#### ABOUT THIS EXERCISE
Going down the listing below, print exactly each line from the one with "PdMg3 (P63/mmc); r²SCAN;" up to and including the one with "N occupying the", and skip the rest.

#### DATA UNDER STUDY

Calculated properties

Si(CH3)2F–OSiH3 + HF (aqueous Si–O cleavage, low-k organosilicate cluster model), 3 further explicit waters, etchant at 1 mol/L, associative path; DLPNO-CCSD(T)/CBS//B3LYP-D4 plus ωB97M-V/SMD solvation (remark: this method missed its lab check); ΔG‡(25 °C, largest rise from reactants or any earlier minimum): 80.1 kJ mol⁻¹; log10 of the Eyring rate constant per bond (s⁻¹) at 25 °C and 1 M etchant: -1.2
a-InZnO (In:Zn = 1:5), O atom (bonded to 1 In and 3 Zn; 3.04 Å from the defect) at an O vacancy holding one H (charge -1; as H on metal; the missing O was bonded to 1 In and 3 Zn; nearest metals Zn at 1.8 Å, Zn at 2.2 Å, In at 2.3 Å, Zn at 2.5 Å and Zn at 3.1 Å); r²SCAN (remark: not checked against measurements; a learned potential made the glass; it may ionize in a larger cell; metals trap two of the electrons, and in HSE06 such forms are almost never as stable as charge +1; without the cell's charged background, about 0.2 eV higher per unit of positive charge; with the core hole its sign may differ); O 1s binding energy shift without final-state effects, relative to the O average in the defect-free film: 0.07 eV; O 1s BE shift (initial state only, same atom, defective minus pristine): -0.17 eV
oxygen vacancy near the a-Al2O3/a-In3GaZn2O8 interface, 1.7 Å into the amorphous In3GaZn2O8 from interface 2, total charge 0, reaction: the O vacancy + H2 → 2 H on its cations; HISS (remark: one path at one site in one model; an end point may not be fully relaxed; not checked against measurements); formation energy of the initial state from the neutral site and gas-phase H2: 0.56 eV; relative energy of the transition state (zero: separated neutral site and H2 gas molecule): 1.59 eV; E_FS relative to neutral site + H2(g): 0.32 eV
the gas-phase ligand exchange In(CH3)3 + BCl3 → In(CH3)2Cl + BCl2CH3; ωB97M-V//ωB97X-D3(BJ) (remark: not checked against measurements); singlet TS enthalpy relative to isolated reactants (T = 298 K): 15.5 kJ mol⁻¹
vacuum-separated HfO2 (011) slab containing 8 cation planes and constructed from the non-centrosymmetric orthorhombic structure (space group Pca2_1), polar axis c, with 1 × (O replaced by NH) on each face per 37 Å² cell; HSE06 on r²SCAN+rVV10 geometries (remark: not checked against measurements; it may have no barrier to the lower form; sensitive to the arrangement of H; only metastable); electron potential energy in vacuum outside the positive polar surface minus that outside the negative one: -1.37 eV
amorphous mixed oxide of indium, gallium and zinc in the atomic proportions 5:1:3, O atom (bonded to 3 In and 1 Zn; 3.33 Å from the defect) at an O vacancy (charge +2; the missing O was bonded to 2 In and 1 Zn; nearest metals Zn at 2.2 Å, In at 2.3 Å, In at 2.7 Å, Zn at 3.2 Å and In at 3.3 Å); r²SCAN (remark: such values missed their lab check; a learned potential made the glass); ¹⁷O quadrupole coupling constant (C_Q): 3.38 MHz; quadrupolar asymmetry parameter η_Q: 0.73
atomic nitrogen adsorbed on the clean (0001) facet of Ti, coverage 0.84 per nm²; r²SCAN+rVV10 (remark: the slab's magnetism is unchecked; the slab's magnetism is probably much exaggerated); substrate deformation energy E_def,sub: 0.16 eV; ΔE_int of the deformed adsorbate and slab: -7.97 eV; non-local van der Waals contribution to the adsorption energy: -0.09 eV; zero-point energy change upon adsorption (ΔZPE): 0.09 eV; ω_max of the adsorbate (harmonic): 601 cm^-1
isolated neutral Cl–Ar diatomic system, lowest electronic state found, relative to the separate atoms; scalar-relativistic CCSD(T) (remark: not checked against measurements); interaction energy ΔE_int at 3 Å: 0.014 eV
the reaction Ta(CH3)* + H* → Ta* + CH4* on Al-terminated Al3Ta(110); r²SCAN+rVV10//rev-vdW-DF2 (remark: this method puts whole depositions too far uphill); reaction energy for separately adsorbed reactants and products: 0.06 eV
Cl-for-Si substitution at the Σ11 (113)[1-10] symmetric tilt grain boundary in cubic fluorite-type CoSi2, one solute atom per 0.94 nm²; RPBE (remark: not checked against measurements; the fracture surfaces are metastable); Rice-Wang ΔW_sep per solute, most favorable free-surface site on either side of the fracture (< 0 embrittling): -3.35 eV
amorphous WO3 with 4.1 OH per nm² (a model of tungsten's native oxide), reaction Mo(NtBu)2(NMe2)2 → Mo(NtBu)2(NMe2)* + NMe2* (Mo(NtBu)2(NMe2)2 = bis(tert-butylimido)bis(dimethylamido)molybdenum), 1.46 nm² cell, gas at 10 Pa; transition-state theory on rev-vdW-DF2//r²SCAN+rVV10 (remark: this method missed its lab check on sticking probabilities; a lower path may exist; one patch of a glass that a learned potential made; with estimated vibrations); log10(k/s⁻¹) from the adsorbed state at 250 °C: 9.7
Hf(MeCp)2Me(OMe) adsorbed on bare Cu2O(111), coverage 0.81 per nm², intact; r²SCAN+rVV10 (remark: at best metastable, as a reacted form is lower in r2SCAN+rVV10); substrate deformation energy E_def,sub: 0.96 eV; adsorbate deformation energy: 2.27 eV; ΔE_int of the deformed adsorbate and slab: -5.38 eV; non-local van der Waals contribution to the adsorption energy: -1.08 eV
gas-phase dissociative electron attachment e⁻ + SiEt4 → SiEt3⁻ + C2H5; ωB97M-V//ωB97X-D3(BJ) (remark: not checked against measurements); thermodynamic energy threshold E_thr at 0 K: 2.78 eV
low quartz (silica), Re incorporated on the Si sublattice, net spin 2 μB at charge +1 and 1 μB at charge 0; DD-r²SCAN (remark: such values missed their lab check); photon energy of vertical emission on electron capture at charge +1, if radiative: 3.54 eV; E_abs for electron photoemission to the conduction band from q = 0 (vertical): 6.55 eV; E_em^vert (h⁺ capture, initial q = 0): 4.03 eV; vertical hole photoionization energy of the defect in charge state +1: 7.04 eV
OH-functionalized 4H-SiC(0001) with one group on each top-layer Si atom, reaction O-H* + RuO4 → O-RuO3(OH)*, 0.98 nm² cell, gas at 10 Pa; transition-state theory on r²SCAN+rVV10 (remark: this method missed its lab check on sticking probabilities; a higher saddle may lie on the way; an electron probably moves on adsorption; on the hexagonally stacked one of this polytype's two terraces; the path was followed in a higher electronic state; the product can fall back, so it assumes a further step that takes 1 s); log10 of the site-normalised net rate (s⁻¹) at 150 °C, parallel reactions not considered: -22.0; log10 of the site-normalised net rate (s⁻¹) at 250 °C, parallel reactions not considered: -20.2; log10 of the site-normalised net rate (s⁻¹) at 350 °C, parallel reactions not considered: -19.0; log10 of the site-normalised net rate (s⁻¹) at 450 °C, parallel reactions not considered: -18.1
loss of one H atom from adsorbed CHOH to the N/Ti-terminated TiN(100) surface, leaving COH* and H*; rev-vdW-DF2 (remark: this method missed its lab check); activation energy from the adsorbed reactant: 1.25 eV
aqueous-phase reaction between HF and SiH(OSiH3)3 forming SiHF(OSiH3)2 and SiH3(OH), undissociated molecules at 1 mol/L in pure water, no explicit solvent; r²SCAN-D4/SMD//B3LYP-D4 (remark: checked against only a few measurements; the continuum hydrates HF too weakly); free energy of reaction ΔG_r (T = 25 °C): -30.1 kJ mol⁻¹
gas-phase dissociation Hf(OiPr)2 → Hf(OiPr) + OiPr; B2GP-PLYP-D3(BJ)//ωB97X-D3(BJ) (remark: not checked against measurements); 0 K bond dissociation energy: 5.40 eV
the reaction Si(CH3)(N(C(CH3)(NCH3))(CH3))* → Me-amd* + SiCH3* on Ru(0001), Me-amd: N,N'-dimethylacetamidinate; r²SCAN+rVV10//rev-vdW-DF2 (remark: the same calculation in rev-vdW-DF2 missed its lab check); activation energy from the adsorbed reactant: 0.31 eV
PdMg3 (P63/mmc); r²SCAN; length of lattice vector a: 4.631 angstrom; unit-cell parameter c: 8.347 angstrom
gas-phase reaction AsMe2(vinyl) → AsMe2 + vinyl; ωB97M(2)//PBE0-D3(BJ) (remark: not checked against measurements); bond-breaking enthalpy at 298 K: 316.5 kJ mol⁻¹
the gas-phase dissociative ionization e⁻ + PMe2(iPr) → PMe2 + iPr⁺ + 2 e⁻; CCSD(T)//ωB97X-D3(BJ) (remark: not checked against measurements); thermodynamic energy threshold E_thr at 0 K: 10.37 eV
N occupying the oxygen site in amorphous 2:2:1 In-Ga-Zn oxide, at an O site originally bonded to Ga at 1.85 Å, Ga at 1.86 Å, In at 2.25 Å; r²SCAN (remark: a learned potential made the glass; not checked against measurements, and a related check on crystals missed; the RPA puts such levels lower in energy; one site in one model); E_CBM - E(+/−): 0.68 eV
Zn,Mo-codoped polar orthorhombic ZrO2 (Pca2₁) with 3.12% Zn and 3.12% Mo on the cation sites, stress-free, one quasi-random Zr30ZnMoO64 cell, single domain, axis 1 the long one and 3 along the polarization as counted from fluorite; r²SCAN+rVV10; clamped-ion piezoelectric constant e33: 0.66 C m⁻²; ion-relaxation contribution to e33: -2.59 C m⁻²; frozen-ion elastic constant C33: 423 GPa
F atom elimination from gaseous CF3CF=CHF upon electron capture to leave the CHFCFCF2⁻ anion, parent molecule: (Z)-1,2,3,3,3-pentafluoropropene; r²SCAN-D4//ωB97X-D3(BJ) (remark: not checked against measurements); thermodynamic energy threshold E_thr at 0 K: 3.69 eV
electron-impact ion-pair formation from gas-phase CaF2 giving CaF⁺ and F⁻; B2GP-PLYP-D3(BJ)//ωB97X-D3(BJ) (remark: not checked against measurements); thermodynamic energy threshold E_thr at 0 K: 8.45 eV
free-standing (-111) slab of monoclinic (P21/c) HfO2 with 6 cation layers, bare, doped with 2 Lu for Hf and 1 O vacancy per 44 Å² cell, dopants in the second cation layer; one-shot HSE06 on r²SCAN+rVV10 orbitals and geometries (remark: not checked against measurements); solution energy (taking up bixbyite Lu2O3 and giving off monoclinic HfO2): 0.540 eV per Lu
otherwise H-terminated AlN(0001)-(2×2) with N adatoms, reaction Cl* + H* → HCl(g) (recombinative desorption) at an adatom and the nearest rest atom (N-H and Al-Cl), 1.00 nm² cell; ωB97M-V//r²SCAN+rVV10 (remark: r2SCAN+rVV10 missed its lab check on barriers; no saddle was found); activation energy: 5.03 eV
InMe3 adsorbed on β-Si3N4(0001) with 6.0 NH2 and 6.0 NH per nm², coverage 0.67 per nm², intact; RPA@PBEsol//r²SCAN+rVV10 (remark: not checked against measurements); adsorption energy E_ads (negative = exothermic): -0.88 eV
amorphous mixed oxide of indium, gallium and zinc in the atomic proportions 3:1:2, In atom (with a share of the trapped electrons; neighbours O at 2.15, 2.20, 2.24, 2.25 and 2.27 Å; nearest metal In at 3.13 Å; 1.78 Å from the defect) at an O vacancy (charge 0; the missing O was bonded to 3 In; nearest metals In at 1.8 Å, In at 1.8 Å, In at 2.1 Å, Ga at 3.6 Å and Zn at 3.7 Å); r²SCAN (remark: not checked against measurements; a learned potential made the glass; with the core hole its sign may differ); In 1s binding energy shift without final-state effects, relative to the In average in the defect-free film: 0.46 eV; In 1s BE shift (initial state only, same atom, defective minus pristine): 0.68 eV
H interstitial near the SiO2/Si(001) interface (model 3), 8.3 Å into the Si from interface 1, bonded to 2 Si at charge +1, bonded to 1 Si at charge -1; TASK (remark: one site in one model; a metastable level in HSE06; the same calculation in HSE06 missed its lab check); trap energy E_T − E_V for the +1/0 transition, referenced to the Si valence band: 0.65 eV; trap energy E_T − E_V for the 0/-1 transition, referenced to the Si valence band: 0.56 eV
an O vacancy with added H near the interface of amorphous HfO2 on amorphous InGaZn4O7, 0.9 Å into the amorphous InGaZn4O7 from interface 2; HISS (remark: one site in one model; the passivant doesn't stay bonded at the defect; includes a wider rearrangement of the stack; not checked against measurements); binding energy of H relative to a free H atom (positive if bound), charge state +1 before and after binding: 3.92 eV; binding energy E_b referenced to an isolated H atom, positive for a bound state, for the Fermi level at the conduction band minimum of amorphous InGaZn4O7: 2.73 eV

#### EXERCISE RESULT
PdMg3 (P63/mmc); r²SCAN; length of lattice vector a: 4.631 angstrom; unit-cell parameter c: 8.347 angstrom
gas-phase reaction AsMe2(vinyl) → AsMe2 + vinyl; ωB97M(2)//PBE0-D3(BJ) (remark: not checked against measurements); bond-breaking enthalpy at 298 K: 316.5 kJ mol⁻¹
the gas-phase dissociative ionization e⁻ + PMe2(iPr) → PMe2 + iPr⁺ + 2 e⁻; CCSD(T)//ωB97X-D3(BJ) (remark: not checked against measurements); thermodynamic energy threshold E_thr at 0 K: 10.37 eV
N occupying the oxygen site in amorphous 2:2:1 In-Ga-Zn oxide, at an O site originally bonded to Ga at 1.85 Å, Ga at 1.86 Å, In at 2.25 Å; r²SCAN (remark: a learned potential made the glass; not checked against measurements, and a related check on crystals missed; the RPA puts such levels lower in energy; one site in one model); E_CBM - E(+/−): 0.68 eV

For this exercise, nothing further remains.